◆ PROBLEM STATEMENT:
Pull out every line in the data that has the string "form" in it.

◆ EXERCISE INPUT:

Calculated properties

Crystal  Symmetry  Functional  Result
Mg$_{2}$InSbN$_{4}$  No. 31  r2SCAN  volume per atom 14 Å³ per atom
Cs2SrBr2Cl2  I4/mmm  r2SCAN  E$_{form}$ -2.4 eV/atom
HfCoP  No. 62  r2SCAN  E$_{form}$ -1.1 eV/atom
Rb$_{2}$PoCl$_{6}$  No. 84  r2SCAN+rVV10  net magnetization 0.0 μB per atom
LuCoO$_{3}$ perovskite  -  PBE  E$_{form}$ -2.2 eV/atom
Ca$_{2}$Cl$_{3}$F  No. 132  r2SCAN  ion-clamped dielectric constant (r²SCAN) 2.85
Ca$_{3}$NbBi$_{5}$  No. 193  r2SCAN  E$_{form}$ -0.6 eV/atom
Y$_{2}$Pt$_{2}$AgPb$_{2}$  No. 115  r2SCAN  calculated bandgap energy 0.0 eV
Ba(N$_{3}$)$_{2}$  No. 11  HSE06  calculated bandgap energy 5.1 eV
Y2BrCl5  P21/m  HSE06  calculated minimum direct band gap 4.88 eV
BiPoF  No. 160  r2SCAN+rVV10  E$_{form}$ -1.1 eV/atom
LaIrGe  No. 109  PBE  ρ 9.73 g/cm³; energy relative to the most stable decomposition products -18 meV per atom; cohesion energy 5.93 eV/atom; density of states at the Fermi energy 0.46 per eV per atom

◆ OUTPUT OF THE TASK:
Cs2SrBr2Cl2  I4/mmm  r2SCAN  E$_{form}$ -2.4 eV/atom
HfCoP  No. 62  r2SCAN  E$_{form}$ -1.1 eV/atom
LuCoO$_{3}$ perovskite  -  PBE  E$_{form}$ -2.2 eV/atom
Ca$_{3}$NbBi$_{5}$  No. 193  r2SCAN  E$_{form}$ -0.6 eV/atom
BiPoF  No. 160  r2SCAN+rVV10  E$_{form}$ -1.1 eV/atom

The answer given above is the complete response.